What you should do:
Your answer should be the lines of the data below that contain "permittivity".

Dataset excerpts:

Computed values

Q: What does r²SCAN+rVV10 shifted to the HSE06 gap give for triclinic C11H7NO6 (P-1)?
A: The refractive index at long wavelengths is 1.86, the electronic permittivity is 3.48, the refractive index at 589 nm is 1.98, the birefringence at long wavelengths is 0.576, the birefringence at 589 nm is 0.744 and the Abbe number is 7.9.

Task: estimate the r²SCAN result for Ca7Ni4Sn13 (P4/m).
Answer: interband ε2 (3 eV) 14 and interband ε2 (5 eV) 6.5

Task: estimate the r²SCAN+rVV10 result for monoclinic Ba2ThPuS6 (P21/c).
Answer: mean Bader basin volume (Ba) 27.5 Å³, mean Bader basin volume (Th) 20.6 Å³, mean Bader basin volume (Pu) 18.6 Å³ and mean Bader basin volume (S) 31.9 Å³

Q: What does r²SCAN give for IrGeP (Pmn21)?
A: The gap slope with pressure is -6.9 meV/GPa, the computed gap slope with log volume is 1.24 eV, the computed least direct gap slope with log volume is -1.58 eV and the hydrostatic bulk modulus is 181 GPa.

Task: estimate the r²SCAN result for Fe5Al2 (R-3m).
Answer: electrons per atom (filled shells, Fe 3d) 6.8, band centre from the Fermi level (filled shells, Fe 3d) -2.52 eV, electrons per atom (filled shells, Al 3p) 2.7 and band centre from the Fermi level (filled shells, Al 3p) -3.79 eV

Q: What does r²SCAN+U give for MnFeGaO4 (Imma)?
A: The elastic constant (C44) is 88.9 GPa, the elastic constant (C55) is 91.9 GPa and the elastic constant (C66) is 41.0 GPa.

Q: What does r²SCAN give for orthorhombic lithium potassium sulfate (KLiSO4) (Pna21)?
A: The electrons per atom (filled shells, K 3p) is 6.0, the band centre from the valence band top (filled shells, K 3p) is -11.09 eV, the electrons per atom (filled shells, S 3p) is 1.2, the band centre from the valence band top (filled shells, S 3p) is -5.89 eV, the electrons per atom (filled shells, O 2p) is 5.0 and the band centre from the valence band top (filled shells, O 2p) is -2.55 eV.

Q: What does r²SCAN give for triclinic Ba3Ga3N5 (P-1)?
A: The hole mass (at 4° from [111]) is 1.1 m_e, the hole mass (at 20° from a) is 2.2 m_e and the hole mass (at 4° from [01−1]) is 4.1 m_e.

Q: What does r²SCAN give for tetragonal Mn3CoAs2 (P-4m2)?
A: The states at the Fermi level per eV per atom of its element (Mn 3d) is 0.22, the states at the Fermi level per eV per atom of its element (Co 3d) is 0.75, the states at the Fermi level per eV per atom of its element (As 4s) is 0.008 and the states at the Fermi level per eV per atom of its element (As 4p) is 0.079.

Task: estimate the r²SCAN+rVV10 result for monoclinic Ca4PCl5 (C2/m).
Answer: mean Bader charge (Ca) 1.53 e, mean Bader charge (P) -2.00 e and mean Bader charge (Cl) -0.83 e

Q: What does r²SCAN give for orthorhombic perovskite calcium iridate?
A: The states at the Fermi level per eV per atom of its element (Ca 3d) is 0.028, the states at the Fermi level per eV per atom of its element (Ir 5d) is 0.94 and the states at the Fermi level per eV per atom of its element (O 2p) is 0.20.

Q: What does r²SCAN give for UVSe3 (Pnma)?
A: The other spins edge below the valence band top is 0.53 eV and the other spins edge above the conduction band bottom is 0.86 eV.

Q: What does r²SCAN give for monoclinic LaCuS2 (P21/c)?
A: The band centre from the valence band top (filled shells, S 3p) is -3.11 eV.

Task: estimate the r²SCAN result for orthorhombic YMnAl (Imma).
Answer: mean Bader basin volume (Y) 17.2 Å³, mean Bader basin volume (Mn) 21.3 Å³ and mean Bader basin volume (Al) 21.9 Å³

Task: estimate the HSE06 result for monoclinic AgAsO3 (C2/m).
Answer: computed least direct gap 1.99 eV and computed band gap with spin-orbit coupling 1.96 eV

Q: What does r²SCAN give for tetragonal Cu9Ga2Al (P4/mmm)?
A: The resistivity times mean free path along worst axis is 7.96 ×10⁻¹⁶ Ω m².

Task: estimate the r²SCAN+rVV10 result for Y3Se2S2 (C2/m).
Answer: interband ε2 (3 eV) 0.75 and interband ε2 (5 eV) 5.7

Task: estimate the r²SCAN result for Y3Pt3In2Sn (Amm2).
Answer: formation energy -1.15 eV/atom

Q: What does r²SCAN give for Ca3Sc2HfAs6 (C2/m)?
A: The permittivity at 633 nm (ε1) is 3.6 and the permittivity at 633 nm (ε2) is 9.8.

Task: estimate the r²SCAN result for orthorhombic Hf3Zr2Rh3 (Immm).
Answer: mean Bader charge (Hf) 1.35 e, mean Bader charge (Zr) 0.61 e and mean Bader charge (Rh) -1.76 e

Q: What does r²SCAN give for tetragonal FeCo2Al3 (P4/mmm)?
A: The formation energy is -0.43 eV/atom.

Q: What does r²SCAN give for monoclinic La6NiRu2 (C2/m)?
A: The quadrupole coupling size (Ru) is 49.4 MHz and the highest NQR line (Ru) is 14.2 MHz.

Task: estimate the r²SCAN result for rhombohedral Sc2Zn15Al2 (R-3m).
Answer: nearest neighbours (Zn–Zn) 2.47 Å, nearest neighbours (Al–Al) 2.60 Å and nearest neighbours (Sc–Al) 3.00 Å

Task: estimate the r²SCAN result for orthorhombic ordered Hf0.5Ti0.5Si (Pmn21).
Answer: interband ε2 (3 eV) 13 and interband ε2 (5 eV) 12

Task: estimate the r²SCAN result for tetragonal CrNi9In2 (P4/mmm).
Answer: site moments (Cr) 2.30 μB

Task: estimate the r²SCAN result for Y2PdAg (Fm-3m).
Answer: nearest neighbours (Y–Ag) 3.08 Å and nearest neighbours (Y–Pd) 3.08 Å

Q: What does r²SCAN give for orthorhombic LiMo2O5(AsO4) (Pmmn)?
A: The electrons per atom (filled shells, O 2p) is 4.8 and the band centre from the valence band top (filled shells, O 2p) is -2.32 eV.

Task: estimate the r²SCAN result for orthorhombic La3Ir2Pd2Sn4 (Immm).
Answer: states at the Fermi level 0.54 per eV per atom

Task: estimate the GW (G0W0 from HSE06) result for CaAgBi (P63mc).
Answer: computed band gap 0.13 eV

Q: What does r²SCAN shifted to the HSE06 gap give for orthorhombic Bi3NF6 (Pbcm)?
A: The refractive index at long wavelengths is 1.99, the electronic permittivity is 3.95, the refractive index at 589 nm is 2.04, the birefringence at long wavelengths is 0.074, the birefringence at 589 nm is 0.085 and the Abbe number is 28.

Task: estimate the r²SCAN+rVV10 result for AgSn3Te4 (I4/mmm).
Answer: states at the Fermi level 0.40 per eV per atom

Q: What does r²SCAN give for orthorhombic Ag2AlF5 (Immm)?
A: The shear modulus is 23.1 GPa, the Young's modulus is 62.8 GPa, the Poisson ratio is 0.36, the density is 5.43 g/cm³, the hydrostatic bulk modulus is 69.8 GPa and the universal anisotropy index is 1.8.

Worked solution:
A: The refractive index at long wavelengths is 1.86, the electronic permittivity is 3.48, the refractive index at 589 nm is 1.98, the birefringence at long wavelengths is 0.576, the birefringence at 589 nm is 0.744 and the Abbe number is 7.9.
A: The permittivity at 633 nm (ε1) is 3.6 and the permittivity at 633 nm (ε2) is 9.8.
A: The refractive index at long wavelengths is 1.99, the electronic permittivity is 3.95, the refractive index at 589 nm is 2.04, the birefringence at long wavelengths is 0.074, the birefringence at 589 nm is 0.085 and the Abbe number is 28.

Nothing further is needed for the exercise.